- Required action:
Exactly the lines from the one containing "BaH4P2O6; P4/mbm; ML-r2SCAN" through the end of the listing should be written out, both ends included, and nothing more.

━━━━━━━━

{"compound": "amorphous 64.9GeO2-28.4Al2O3-6.8Y2O3 (mol%)", "method": "an ML model of a learned potential", "density (d) [g cm⁻³]": 3.55}
{"compound": "amorphous Te19Si31S50", "method": "an ML model of a learned potential", "density (d) [g cm⁻³]": 2.34}
{"compound": "amorphous Ge10Se81Te9", "method": "an ML model of a learned potential", "density (d) [g cm⁻³]": 4.23}
{"compound": "amorphous As50Si7S43", "method": "an ML model of a learned potential", "density (d) [g cm⁻³]": 3.15}
{"compound": "amorphous Ge36Si15Se26Te23", "method": "an ML model of a learned potential", "density (d) [g cm⁻³]": 4.46}
{"compound": "amorphous As92Y8 oxynitride with 12% N", "method": "an ML model of a learned potential", "density (d) [g cm⁻³]": 3.91}
{"compound": "amorphous Si0.6Al0.4O0.919N0.587", "method": "an ML model of a learned potential", "density (d) [g cm⁻³]": 2.78}
{"compound": "amorphous Ge37Sb9Te21Se33", "method": "an ML model of a learned potential", "density (d) [g cm⁻³]": 5.04}
{"compound": "amorphous Si0.68La0.32O1.162N0.452", "method": "an ML model of a learned potential", "density (d) [g cm⁻³]": 4.04}
{"compound": "amorphous As7Ga6Te82Se5", "method": "an ML model of a learned potential", "density (d) [g cm⁻³]": 5.61}
{"compound": "amorphous Sb15Si9Se66S10", "method": "an ML model of a learned potential", "density (d) [g cm⁻³]": 4.13}
{"compound": "amorphous As42Te48S10", "method": "an ML model of a learned potential", "density (d) [g cm⁻³]": 5.08}
{"compound": "amorphous Ge26As39S35", "method": "an ML model of a learned potential", "density (d) [g cm⁻³]": 3.75}
{"compound": "amorphous As28Sb14S58", "method": "an ML model of a learned potential", "density (d) [g cm⁻³]": 3.38}
{"compound": "amorphous Ga74La26 oxide", "method": "an ML model of a learned potential", "density (d) [g cm⁻³]": 4.85}
{"compound": "amorphous S81Y10La9 oxynitride with 15% N", "method": "an ML model of a learned potential", "density (d) [g cm⁻³]": 3.43}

According to ML-DFT-r2SCAN, rhombohedral intermetallic Ba2PdPtCu6 (space group R-3m, rhombohedral) has a formation energy of -0.20 eV/atom.
At the ML-r2SCAN with HSE06 band edges level, Si (001) covered by ReB2, with Ge segregation (remark: this method failed a lab check) shows an electron barrier of 0.45 eV.
At the ML-DFT-r2SCAN level, amorphous 42In2O3·30La2O3·28Ga2O3 (remark: a learned potential made the glass) shows a static dielectric constant of 17.5.
At the ML-r2SCAN+rVV10 level, a-Ge19Sb30Se12S39 (remark: a learned potential made the glass) shows a Young's modulus of 23.1 GPa.
At the ML-DFT-HSE06 level, the (0001) surface of CsSmS2 (space group R-3m) (from the bulk band edges) (remark: 4f levels left out) shows an ionization potential of 2.29 eV.
At the ML-r2SCAN with HSE06 band edges level, Fe on the Sr site (Fe(Sr)) in monoclinic strontium orthosilicate (space group P21/c, monoclinic) (remark: further charges may be stable) shows a transition level above valence band (0/-1) of 4.44 eV.
At the ML-r2SCAN+rVV10 level, orthorhombic F5OU (space group Pna21, orthorhombic) shows a formation energy of -3.18 eV/atom.
At the ML-r2SCAN+rVV10 level, orthorhombic manganese gallium sulfide (Mn2GaS10) (space group P21212, orthorhombic) shows an electron effective mass of 2.8 m_e.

Ir2 Pt1 Ti3 [C2/c] by ML-r2SCAN → rigidity modulus 84 GPa
Sc3Cu9Bi4Ir2 [P-62m] by ML-r2SCAN → formation energy from the elements -0.18 eV per atom
Ca2 N8 Si5 [P21], missing calcium atom by ML-HSE06 (remark: further charges may be stable) → transition level ε(0/+1) measured from the VBM 0.33 eV
O2 S1 Y2 [P-3m1], neutral missing sulfur atom, μ_S at the S-rich limit by ML-r2SCAN → E_form 5.38 eV
CuZn(110)/single-layer SnSe by ML-r²SCAN+rVV10 → W_ad (unrelaxed) 0.96 J m⁻²
Cu2GaAlTe4 [I-4] by ML-r²SCAN+rVV10 → isotopically pure average lattice thermal conductivity at room temperature (r2SCAN, BTE) 12.6 W/(m K)
Se16 V11 [P-1] by ML-PBEsol → compression modulus 78 GPa
F6 Fr2 Mo1 Rb1 [Fm-3m] by ML-r²SCAN+U → hole mass 30.7 m0
C4 Ga1 La6 [Cmcm] by ML-r²SCAN, quasi-harmonic to first order → mean linear thermal expansion coefficient at room temperature from r2SCAN 10.2 ppm/K
Ni3Ge on α-Ga2O3(11-20) by ML-r²SCAN with HSE06 band edges (remark: this method failed a lab check) → n-type barrier height 0.87 eV
K0.5Na0.5TaO3/Ca0.5Pb0.5SnO3 interface on LaAlO3(001) by an ML model of a dielectric-dependent hybrid with spin–orbit coupling (remark: this method failed a lab check) → valence band offset ΔE_v (positive if lower in Ca0.5Pb0.5SnO3) -1.26 eV
Ba1 F1 K1 S1 [P4/nmm], missing potassium atom by ML-HSE06 (remark: further charges may be stable) → transition level ε(-1/0) measured from the VBM 0.57 eV
PbS(110) on Tb2O2Te(101) by ML-r²SCAN+rVV10 with HSE06 band edges (remark: 4f levels left out) → valence band offset ΔE_v (positive if lower in Tb2O2Te) -0.05 eV
Sr3Sb9Ta7SiO36 [P1] by ML-r2SCAN → predicted band gap 2.76 eV
Bi1 La1 O3 [Pnma] by ML-GW (G₀W₀@r²SCAN) → predicted band gap 4.18 eV
non-crystalline Ge0.34Si0.25In0.22W0.19O2.08 by ML-r²SCAN+rVV10 (remark: a learned potential made the glass) → Young's modulus of elasticity 54 GPa
BaHf(PO4)2 [C2/m], K on Ba's site by ML-r²SCAN with HSE06 band edges (remark: further charges may be stable) → transition level ε(-1/0) measured from the VBM 1.53 eV
Hg0.4375Cd0.5625Se/Cd0.1875Mg0.8125S0.25Se0.75 interface on InP(001) by ML-HSE06 with spin–orbit coupling (remark: this method failed a lab check) → valence band offset ΔE_v (positive if lower in Cd0.1875Mg0.8125S0.25Se0.75) 1.04 eV
N1 Si1 Ti3 [Cmcm], (130) surface plane by an ML model of the study of adsorption in HSE06+D4 (starting from r²SCAN's structures) → ΔE_ads of Cl (HSE06-D4) -2.90 eV
CdCr2Se2S2 [F-43m] by ML-r2SCAN → CBM effective mass 0.55 m0
Cs2 Pd3 [R-3m] by ML-r2SCAN → compression modulus 22.6 GPa
TiN(001) on Ni2Si(210) (Co2Si structure) by ML-r²SCAN+rVV10 (remark: this method failed a lab check) → separation work 2.03 J m⁻²
BaTiO3/PbTiO3 interface on Ba0.5Sr0.5ZrO3(001) by an ML model of a dielectric-dependent hybrid with spin–orbit coupling (remark: this method failed a lab check) → conduction band offset ΔE_c (positive if lower in BaTiO3) 0.01 eV
Fd-3m LiZn(100) on P42/mnm SnO2(110) by ML-r²SCAN+rVV10 (remark: this method failed a lab check) → ideal work of separation (W_sep) 2.12 J m⁻²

Surrogate-model predictions for known or invented materials:

Compound	Symmetry	Functional	Imaginary dielectric function ε_2 (interband only) at 1.5 eV
orthorhombic La2PtAu	Amm2	ML-r²SCAN	15
La3AlN	Pm-3m	ML-r²SCAN	31
tetragonal BaSrNbIrO5	I4/mmm	ML-r²SCAN	0.7
tetragonal MgSn4	I4/mmm	ML-r²SCAN	25
trigonal Hf2Sc9SnW	P3121	ML-r²SCAN	26
tetragonal Nb5V10LiB4	P4/m	ML-r²SCAN	32
orthorhombic TaZn3Fe9W	Imma	ML-r²SCAN	33
orthorhombic Ce5Ag2N2	Cmmm	ML-r2SCAN+rVV10	20
Zr2Re3Os	R-3	ML-r²SCAN	43
Y3Mg4Zn33	I-42m	ML-r²SCAN	43
CsHg3F9	P6/mmm	ML-r²SCAN	0.32
monoclinic La2TaLi3Cu4	C2	ML-r²SCAN	26
rhombohedral Zn2Ga3Ir6	R-3m	ML-r²SCAN	18
ZrRh4Ge2	P42/mnm	ML-r²SCAN	35
triclinic Y4CSeSO	P-1	ML-r²SCAN	6
monoclinic Au8InTl2	C2/m	ML-r²SCAN	24
monoclinic La2CuSi2	C2/m	ML-r²SCAN	19
ZrScZn	Pnma	ML-r²SCAN	26
cubic Ba4YHf3O12	Im-3m	ML-r²SCAN	0.23
tetragonal Ti3Mn2Ir	P4/mmm	ML-r²SCAN	28
La2P4ScAl3	P-4m2	ML-r²SCAN	14
Y6Si3Sn9Ru	P4/mbm	ML-r²SCAN	25
orthorhombic Y2SiP	Cmcm	ML-r2SCAN+rVV10	10
monoclinic SrLa2Ga6	C2/m	ML-r²SCAN	23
{"compound": "Pd(111) on Al-ended LiAlO2(101) (γ-LiAlO2 structure)", "method": "ML-r2SCAN+rVV10 with HSE06 band edges", "barrier height ΦBn [eV]": 3.74}
{"compound": "Ta(110) on top of Sn-terminated orthorhombic perovskite-structured CaSnO3(010)", "method": "ML-r2SCAN+rVV10 with HSE06 band edges", "barrier height ΦBn [eV]": 0.64}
crystal; space group; method; ε(0)
TlZr(HPO3)2; Cmc21; ML-r2SCAN+U and HSE06; 10.4
Tl3VSe2S2; Fmm2; ML-r2SCAN and r2SCAN+rVV10; 20.7
SnAs2O6; C2/m, #12; ML-r2SCAN+U and HSE06; 21.3
Na3Ir(NO2)6; C2/m, #12; ML-DFT (r2SCAN); 5.52
Ra2CuTeO6; P-1; ML-r2SCAN and HSE06; 16.0
Sr2CaAl2As4; C2/m, #12; ML-r2SCAN and r2SCAN+rVV10; 16.4
CsAl3In3SbTe17; R-3m, #166; ML-r2SCAN and r2SCAN+rVV10; 20.9
B3Si6N11; P4bm; ML-DFT (r2SCAN); 7.0
Ba7Hf(LuO3)6; R-3, #148; ML-DFT (r2SCAN); 23.7
K2TlAsSe3; Cc, #9; ML-r2SCAN and r2SCAN+rVV10; 10.9
Ga5SbAs4; Cmc2_1, #36; ML-DFT (r2SCAN); 14.3
KGaSe2; I4/mcm, #140; ML-r2SCAN and r2SCAN+rVV10; 8.4
Mg4Be3Zn6CdHg2Te16; I-42m, #121; ML-HSEsol; 10.0
CsCeAuSe3; I-42m, #121; ML-r2SCAN and r2SCAN+rVV10; 17.0
SrCa5Te2O12; R3, #146; ML-hybrid DFT (HSE06); 12.1
AlSCl; Pmmn, #59; ML-r2SCAN+U+rVV10 and HSE06; 7.6
Ca2GeTe3Se; Cc, #9; ML-r2SCAN and r2SCAN+rVV10; 13.0
BaAgBF6; C2, #5; ML-DFT (r2SCAN); 6.9
Sr6Sc3Al3Si2S4O15; Cmc21; ML-DFT (r2SCAN); 12.3
SnTa2O6; P-31m, #162; ML-r2SCAN+U and HSE06; 55.2
Ra3Si6O12N2; P-3, #147; ML-DFT (r2SCAN); 9.2
BaH4P2O6; P4/mbm; ML-r2SCAN and r2SCAN+rVV10; 6.04
CsGeI3; Pnma; ML-r2SCAN and r2SCAN+rVV10; 20.3
RbTmCoS3; Cmcm, #63; ML-r2SCAN+rVV10 and HSE06; 10.2
Ba2SnSb2; Cmc2_1, #36; ML-r2SCAN and r2SCAN+rVV10; 19.6
SrLa2O4; I-42d; ML-DFT (r2SCAN); 30.7
Mg3TiO5; Cmcm; ML-r2SCAN, with HSE06's ε∞; 26.1
Li2HfTeO6; R-3, #148; ML-DFT (r2SCAN); 18.7
SrSnSe2; P2_1/m, #11; ML-r2SCAN+rVV10, with PBEsol+U's ε∞; 45.4
Ge2Se3S; Pbam, #55; ML-DFT (r2SCAN); 7.7
YV2Ga3S8O3; Imm2; ML-DFT (r2SCAN); 12.9
BiP; F-43m, #216; ML-DFT (r2SCAN); 35.4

━━━━━━━━

- Expected answer:
BaH4P2O6; P4/mbm; ML-r2SCAN and r2SCAN+rVV10; 6.04
CsGeI3; Pnma; ML-r2SCAN and r2SCAN+rVV10; 20.3
RbTmCoS3; Cmcm, #63; ML-r2SCAN+rVV10 and HSE06; 10.2
Ba2SnSb2; Cmc2_1, #36; ML-r2SCAN and r2SCAN+rVV10; 19.6
SrLa2O4; I-42d; ML-DFT (r2SCAN); 30.7
Mg3TiO5; Cmcm; ML-r2SCAN, with HSE06's ε∞; 26.1
Li2HfTeO6; R-3, #148; ML-DFT (r2SCAN); 18.7
SrSnSe2; P2_1/m, #11; ML-r2SCAN+rVV10, with PBEsol+U's ε∞; 45.4
Ge2Se3S; Pbam, #55; ML-DFT (r2SCAN); 7.7
YV2Ga3S8O3; Imm2; ML-DFT (r2SCAN); 12.9
BiP; F-43m, #216; ML-DFT (r2SCAN); 35.4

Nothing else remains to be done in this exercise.